ASSIGNMENT -> Scan each line of the records for the word "alike" and extract the ones that have it.

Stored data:
Simulation summary

formula, case, theory, remark, result
amorphous SiO2 with 4.1 OH per nm², "O atom (in a molecule with no bond to the surface; bonded to H and C; accepting an H bond from O, donating an H bond to O) of intact adsorbed EtOH, coverage 0.69 per nm²", r2SCAN ΔSCF on r2SCAN+rVV10 geometries, "its lab check passed, but had no case like this; one small patch, and a learned potential made the glass; the surface is metastable, as it has a lower form", O 1s XPS peak position on a binding-energy scale zeroed at the adsorbate-free surface's vacuum level and calibrated with one measured line 538.57 eV; O 1s BE shift from the substrate signal 0.36 eV; ΔBE_initial(O 1s) vs. substrate peak -0.02 eV; ΔBE_final(O 1s) vs. substrate peak 0.38 eV
monoclinic HfO2(-111) hydroxylated to 2.3 bridged and 2.3 terminal OH groups/nm², "surface O atom (bonded to 3 Hf, and to Hf of the adsorbate; 1.2 Å below the adsorbate-free surface's top heavy atom) beside the adsorbed product of the step O-Hf(NMe2)3* + O3 → O-Hf(NMe2)2(NMeCH2-OOOH)* (earlier: Hf(NMe2)4 binds at O-H and loses NMe2 as HNMe2), 0.76 nm⁻² coverage", r2SCAN ΔSCF on r2SCAN+rVV10 geometries, "its lab check passed, but had no case like this; the product may have lower forms", O 1s XPS peak position on a binding-energy scale zeroed at the adsorbate-free surface's vacuum level and calibrated with one measured line 535.01 eV; O 1s BE shift from the substrate signal -0.20 eV; ΔBE_initial(O 1s) vs. substrate peak -0.18 eV; ΔBE_final(O 1s) vs. substrate peak -0.02 eV
(0001)-oriented α-Al2O3 with its surface hydroxylated to 15.3 bridging OH per nm², "O atom (in C3H8AlO2; bonded to C and Al; accepting an H bond from O) of the adsorbed product of the step O-AlMe(OiPr)* + H2O → O-Al(OH)(OiPr)* + CH4 (earlier: AlMe2(OiPr) monomer binds at O-H and loses Me as CH4), 0.73 nm⁻² coverage", r2SCAN ΔSCF on r2SCAN+rVV10 geometries, "its lab check passed, but had no case like this; the product may have lower forms", O 1s XPS peak position on a binding-energy scale zeroed at the adsorbate-free surface's vacuum level and calibrated with one measured line 534.89 eV; O 1s BE shift from the substrate signal 0.65 eV; ΔBE_initial(O 1s) vs. substrate peak 0.19 eV; ΔBE_final(O 1s) vs. substrate peak 0.46 eV
Ru(0001) slab with an ordered (2×2) overlayer of O adatoms in threefold hcp positions (¼ monolayer), "surface O atom (bonded to 3 Ru, and to Ti of the adsorbate; 0.3 Å above the adsorbate-free surface's top heavy atom; one of 2 alike) beside the adsorbed product of the step Ti(NMe2)4 → Ti(NMe2)3* + NMe2*, 0.99 nm⁻² coverage", r2SCAN ΔSCF on r2SCAN+rVV10 geometries, "its lab check passed, but had no case like this; the product may have lower forms", "O 1s binding energy (referenced to the Fermi level, calibrated to one measured line) 530.59 eV"
clean TiN(100) surface, "O atom (bonded to C and Hf, and to Ti of the surface; one of 4 alike) of intact adsorbed Hf(OMe)4, 0.86 nm⁻² coverage", RPBE ΔSCF on r2SCAN+rVV10 geometries, "its lab check passed, but had no case like this; the hole is probably overscreened in this small cell", "O 1s binding energy (referenced to the Fermi level, calibrated to one measured line) 532.37 eV"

RESULT OF THIS EXERCISE ->
Ru(0001) slab with an ordered (2×2) overlayer of O adatoms in threefold hcp positions (¼ monolayer), "surface O atom (bonded to 3 Ru, and to Ti of the adsorbate; 0.3 Å above the adsorbate-free surface's top heavy atom; one of 2 alike) beside the adsorbed product of the step Ti(NMe2)4 → Ti(NMe2)3* + NMe2*, 0.99 nm⁻² coverage", r2SCAN ΔSCF on r2SCAN+rVV10 geometries, "its lab check passed, but had no case like this; the product may have lower forms", "O 1s binding energy (referenced to the Fermi level, calibrated to one measured line) 530.59 eV"
clean TiN(100) surface, "O atom (bonded to C and Hf, and to Ti of the surface; one of 4 alike) of intact adsorbed Hf(OMe)4, 0.86 nm⁻² coverage", RPBE ΔSCF on r2SCAN+rVV10 geometries, "its lab check passed, but had no case like this; the hole is probably overscreened in this small cell", "O 1s binding energy (referenced to the Fermi level, calibrated to one measured line) 532.37 eV"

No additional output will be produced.